Repeat all entries exactly.

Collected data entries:
========================================
Properties predicted by machine learning for known or invented materials (not first-principles results):

Within ML-r²SCAN+rVV10 with HSE06 band edges, Mg2SiO4(101) on a RbLaO2(10-14) substrate is found to have a valence band offset of Mg2SiO4 with respect to RbLaO2 of -0.99 eV.
Ir(111) on Si2N2O(110) was studied in ML-r²SCAN+rVV10 with HSE06 band edges, where its Φ_Bn equals 4.56 eV.
Within ML-r²SCAN+rVV10, P6322 Ni3N(0001) on Fm-3m Cs2SnCl6(110) (remark: this method failed a lab check) is found to have a work of separation of 0.82 J/m2.
Within ML-r2SCAN meta-GGA, gallium titanium oxide (Ga4TiO8) (C2/m) (T = 300 K) is found to have a lattice thermal conductivity without isotope scattering of 9.4 W/m-K.
Mg2Pd5Cu (Pbam) was studied in ML-r2SCAN meta-GGA, where its modulus of rigidity equals 47.2 GPa.
Within ML-r2SCAN meta-GGA, the a-SiO2/a-HfO2 interface with Mg–Mo oxide interlayer (cation ratio 50:50) (remark: a learned potential made the glass; this method failed a lab check; the HfO2 is largely crystalline) is found to have a threshold voltage shift ΔV_th of -0.234 V.
Within ML-r2SCAN meta-GGA, a neutral V_P center in PbAgP3O9 (P212121) (at the P-rich extreme) is found to have a defect formation energy of 9.38 eV.
In2AgSbSe5 (Fddd) was studied in ML-r2SCAN meta-GGA, where its effective mass of electrons equals 0.31 m₀.
Within ML-HSE06 on a learned potential's paths, migration of the uranium vacancy in UC10O2N2H10Cl4 (P-1) (ion charge: 2, path: the easiest) is found to have a migration barrier E_m of 2.27 eV.
Within ML-r2SCAN meta-GGA, an isolated Y solute atom in Te (tellurium) (P63/mmc) is found to have a solution energy E_sol (elemental solute reference) of -3.14 eV.
LaAl0.5Sc0.5O3/SrSnO3 on KNbO3(001) was studied in an ML model of a dielectric-dependent hybrid + SOC (remark: this method failed a lab check), where its conduction band offset of SrSnO3 with respect to LaAl0.5Sc0.5O3 equals -2.51 eV.
BaCa(SeO3)2 (P21/c) was studied in ML-HSE06 hybrid DFT, where its electronic contribution to the dielectric constant equals 2.94.
Within ML-r²SCAN+rVV10, a-WO3–Lu2O3–B2O3 (85.7 mol% WO3, 10.3 mol% Lu2O3, 4 mol% B2O3) (remark: a learned potential made the glass) is found to have a density of 5.72 g/cc.
K2Al16Cu7Sn intermetallic (Pmma) was studied in ML-r2SCAN meta-GGA, where its plasma energy ħω_p equals 3.88 eV.
a-SnO2–ZnO–Ga2O3–In2O3 (50.3 mol% SnO2, 27 mol% ZnO, 13.5 mol% Ga2O3, 9.2 mol% In2O3) was studied in ML-r²SCAN+rVV10 (remark: a learned potential made the glass), where its density equals 6.25 g/cc.
Within ML-r²SCAN+rVV10 with HSE06 band edges, AgI(100) on a CoSb3(110) substrate is found to have a valence band offset of AgI with respect to CoSb3 of -0.93 eV.
Within ML-r2SCAN meta-GGA, CdTi(BO3)2 (Imm2) is found to have a predicted E_gap of 3.11 eV.
neodymium palladium silicide (NdPdSi) (P4/nmm) was studied in ML-DFT (PBEsol), where its bulk modulus equals 103 GPa.
vanadium indium copper oxide (VInCuO4) (P63/m) was studied in ML-r²SCAN+U and HSE06, where its static k value equals 11.5.
Within ML-r2SCAN meta-GGA, gallium iron oxide (Ga5Fe3O12) (P1) (temperature: 300) is found to have a lattice contribution to the thermal conductivity at 300 K (directional average, single isotope per element, r2SCAN + BTE) of 9.3 W/m-K.
Within ML-DFT-LDA, ScGa3 intermetallic (Pm-3m) is found to have a bulk modulus of 94 GPa.
Si0.84375Ge0.15625/Si0.5Ge0.5 on Si(001) was studied in ML-HSE06 + SOC (remark: this method failed a lab check), where its valence band offset of Si0.84375Ge0.15625 with respect to Si0.5Ge0.5 equals -0.36 eV.
Y6Ga6BPd4 (C2/m) was studied in ML-r2SCAN meta-GGA, where its plasma energy ħω_p equals 2.78 eV.
Within ML-r2SCAN meta-GGA, Nb2MnIr2 intermetallic (Immm) is found to have a modulus of rigidity of 84 GPa.
Within ML-HSE06 hybrid DFT, amorphous As82La18 oxide (remark: a learned potential made the glass) is found to have a predicted bandgap with tail states of 4.59 eV.
Within ML-r²SCAN+rVV10 with HSE06 band edges, Pm-3m KMgF3(100) on P63mc CdS(10-10) is found to have a valence band offset of KMgF3 with respect to CdS of -3.55 eV.
Within ML-r²SCAN+rVV10, Tl2UGeS4 (P2/m) is found to have a heat of formation of -0.91 eV per atom.
the (10-10) Ti5GeN4 surface (P63/mmc) was studied in ML-r2SCAN meta-GGA, where its WF equals 3.16 eV.
Within ML-r²SCAN+rVV10 with HSE06 band edges, CdGeAs2(110) on a Na5NpO6(010) substrate is found to have a valence band offset of CdGeAs2 with respect to Na5NpO6 of 2.14 eV.
Within ML-r2SCAN meta-GGA, yttrium niobium aluminum oxide (Y3Nb2Al7O19) (Pnma) is found to have a modulus of rigidity of 115 GPa.
Within ML-r2SCAN meta-GGA, the a-SiO2/a-HfO2 interface with Al–Mo oxide interlayer (cation ratio 75:25) (remark: a learned potential made the glass; this method failed a lab check; the HfO2 is largely crystalline) is found to have a threshold voltage shift ΔV_th of 0.130 V.
Within ML-r²SCAN+U, sodium manganese oxide (Na8Mn4O11) (P1) is found to have a bulk modulus of 78 GPa.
========================================
◆ Response for this exercise:
Properties predicted by machine learning for known or invented materials (not first-principles results):

Within ML-r²SCAN+rVV10 with HSE06 band edges, Mg2SiO4(101) on a RbLaO2(10-14) substrate is found to have a valence band offset of Mg2SiO4 with respect to RbLaO2 of -0.99 eV.
Ir(111) on Si2N2O(110) was studied in ML-r²SCAN+rVV10 with HSE06 band edges, where its Φ_Bn equals 4.56 eV.
Within ML-r²SCAN+rVV10, P6322 Ni3N(0001) on Fm-3m Cs2SnCl6(110) (remark: this method failed a lab check) is found to have a work of separation of 0.82 J/m2.
Within ML-r2SCAN meta-GGA, gallium titanium oxide (Ga4TiO8) (C2/m) (T = 300 K) is found to have a lattice thermal conductivity without isotope scattering of 9.4 W/m-K.
Mg2Pd5Cu (Pbam) was studied in ML-r2SCAN meta-GGA, where its modulus of rigidity equals 47.2 GPa.
Within ML-r2SCAN meta-GGA, the a-SiO2/a-HfO2 interface with Mg–Mo oxide interlayer (cation ratio 50:50) (remark: a learned potential made the glass; this method failed a lab check; the HfO2 is largely crystalline) is found to have a threshold voltage shift ΔV_th of -0.234 V.
Within ML-r2SCAN meta-GGA, a neutral V_P center in PbAgP3O9 (P212121) (at the P-rich extreme) is found to have a defect formation energy of 9.38 eV.
In2AgSbSe5 (Fddd) was studied in ML-r2SCAN meta-GGA, where its effective mass of electrons equals 0.31 m₀.
Within ML-HSE06 on a learned potential's paths, migration of the uranium vacancy in UC10O2N2H10Cl4 (P-1) (ion charge: 2, path: the easiest) is found to have a migration barrier E_m of 2.27 eV.
Within ML-r2SCAN meta-GGA, an isolated Y solute atom in Te (tellurium) (P63/mmc) is found to have a solution energy E_sol (elemental solute reference) of -3.14 eV.
LaAl0.5Sc0.5O3/SrSnO3 on KNbO3(001) was studied in an ML model of a dielectric-dependent hybrid + SOC (remark: this method failed a lab check), where its conduction band offset of SrSnO3 with respect to LaAl0.5Sc0.5O3 equals -2.51 eV.
BaCa(SeO3)2 (P21/c) was studied in ML-HSE06 hybrid DFT, where its electronic contribution to the dielectric constant equals 2.94.
Within ML-r²SCAN+rVV10, a-WO3–Lu2O3–B2O3 (85.7 mol% WO3, 10.3 mol% Lu2O3, 4 mol% B2O3) (remark: a learned potential made the glass) is found to have a density of 5.72 g/cc.
K2Al16Cu7Sn intermetallic (Pmma) was studied in ML-r2SCAN meta-GGA, where its plasma energy ħω_p equals 3.88 eV.
a-SnO2–ZnO–Ga2O3–In2O3 (50.3 mol% SnO2, 27 mol% ZnO, 13.5 mol% Ga2O3, 9.2 mol% In2O3) was studied in ML-r²SCAN+rVV10 (remark: a learned potential made the glass), where its density equals 6.25 g/cc.
Within ML-r²SCAN+rVV10 with HSE06 band edges, AgI(100) on a CoSb3(110) substrate is found to have a valence band offset of AgI with respect to CoSb3 of -0.93 eV.
Within ML-r2SCAN meta-GGA, CdTi(BO3)2 (Imm2) is found to have a predicted E_gap of 3.11 eV.
neodymium palladium silicide (NdPdSi) (P4/nmm) was studied in ML-DFT (PBEsol), where its bulk modulus equals 103 GPa.
vanadium indium copper oxide (VInCuO4) (P63/m) was studied in ML-r²SCAN+U and HSE06, where its static k value equals 11.5.
Within ML-r2SCAN meta-GGA, gallium iron oxide (Ga5Fe3O12) (P1) (temperature: 300) is found to have a lattice contribution to the thermal conductivity at 300 K (directional average, single isotope per element, r2SCAN + BTE) of 9.3 W/m-K.
Within ML-DFT-LDA, ScGa3 intermetallic (Pm-3m) is found to have a bulk modulus of 94 GPa.
Si0.84375Ge0.15625/Si0.5Ge0.5 on Si(001) was studied in ML-HSE06 + SOC (remark: this method failed a lab check), where its valence band offset of Si0.84375Ge0.15625 with respect to Si0.5Ge0.5 equals -0.36 eV.
Y6Ga6BPd4 (C2/m) was studied in ML-r2SCAN meta-GGA, where its plasma energy ħω_p equals 2.78 eV.
Within ML-r2SCAN meta-GGA, Nb2MnIr2 intermetallic (Immm) is found to have a modulus of rigidity of 84 GPa.
Within ML-HSE06 hybrid DFT, amorphous As82La18 oxide (remark: a learned potential made the glass) is found to have a predicted bandgap with tail states of 4.59 eV.
Within ML-r²SCAN+rVV10 with HSE06 band edges, Pm-3m KMgF3(100) on P63mc CdS(10-10) is found to have a valence band offset of KMgF3 with respect to CdS of -3.55 eV.
Within ML-r²SCAN+rVV10, Tl2UGeS4 (P2/m) is found to have a heat of formation of -0.91 eV per atom.
the (10-10) Ti5GeN4 surface (P63/mmc) was studied in ML-r2SCAN meta-GGA, where its WF equals 3.16 eV.
Within ML-r²SCAN+rVV10 with HSE06 band edges, CdGeAs2(110) on a Na5NpO6(010) substrate is found to have a valence band offset of CdGeAs2 with respect to Na5NpO6 of 2.14 eV.
Within ML-r2SCAN meta-GGA, yttrium niobium aluminum oxide (Y3Nb2Al7O19) (Pnma) is found to have a modulus of rigidity of 115 GPa.
Within ML-r2SCAN meta-GGA, the a-SiO2/a-HfO2 interface with Al–Mo oxide interlayer (cation ratio 75:25) (remark: a learned potential made the glass; this method failed a lab check; the HfO2 is largely crystalline) is found to have a threshold voltage shift ΔV_th of 0.130 V.
Within ML-r²SCAN+U, sodium manganese oxide (Na8Mn4O11) (P1) is found to have a bulk modulus of 78 GPa.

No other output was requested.